WHAT NEEDS TO BE DONE ▸ When a line in the data below includes "neighbor", pick it out and copy it.

[Stored items]
First-principles data

DFT-r2SCAN predicts that Co2FeGe (space group P4/mmm) has a normalized volume derivative of the magnetic moment, (V/M)(dM/dV) of 0.43 and a bulk modulus B of 198 GPa.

Simulation summary

Calculations on In3Al2P3As2 [R3m] with LDA (remark: doubtful: it includes the strain energy of another functional's geometry) yield a formation enthalpy of -0.32 eV atom⁻¹.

{"compound": "zinc-blende CdS", "space_group": "F-43m", "system": "Fe on Cd's site", "method": "DD-RSH-CAM", "nearest-neighbor Fe-S distance (charge state +1) [angstrom]": 2.35, "displacement of Fe from the lattice site in charge state +1 [angstrom]": 0.01, "nearest-neighbor Fe-S distance (charge state 0) [angstrom]": 2.45, "displacement of Fe from the lattice site in charge state 0 [angstrom]": 0.03}
{"compound": "2H-WS2", "space_group": "P63/mmc", "system": "Fe on W's site", "method": "DD-RSH-CAM", "nearest-neighbor Fe-S distance (charge state 0) [angstrom]": 2.42, "displacement of Fe from the lattice site in charge state 0 [angstrom]": 0.02, "nearest-neighbor Fe-S distance (charge state -1) [angstrom]": 2.42, "displacement of Fe from the lattice site in charge state -1 [angstrom]": 0.05, "nearest-neighbor Fe-S distance (charge state -2) [angstrom]": 2.40, "displacement of Fe from the lattice site in charge state -2 [angstrom]": 0.04}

RESPONSE FOR THIS EXERCISE ▸
{"compound": "zinc-blende CdS", "space_group": "F-43m", "system": "Fe on Cd's site", "method": "DD-RSH-CAM", "nearest-neighbor Fe-S distance (charge state +1) [angstrom]": 2.35, "displacement of Fe from the lattice site in charge state +1 [angstrom]": 0.01, "nearest-neighbor Fe-S distance (charge state 0) [angstrom]": 2.45, "displacement of Fe from the lattice site in charge state 0 [angstrom]": 0.03}
{"compound": "2H-WS2", "space_group": "P63/mmc", "system": "Fe on W's site", "method": "DD-RSH-CAM", "nearest-neighbor Fe-S distance (charge state 0) [angstrom]": 2.42, "displacement of Fe from the lattice site in charge state 0 [angstrom]": 0.02, "nearest-neighbor Fe-S distance (charge state -1) [angstrom]": 2.42, "displacement of Fe from the lattice site in charge state -1 [angstrom]": 0.05, "nearest-neighbor Fe-S distance (charge state -2) [angstrom]": 2.40, "displacement of Fe from the lattice site in charge state -2 [angstrom]": 0.04}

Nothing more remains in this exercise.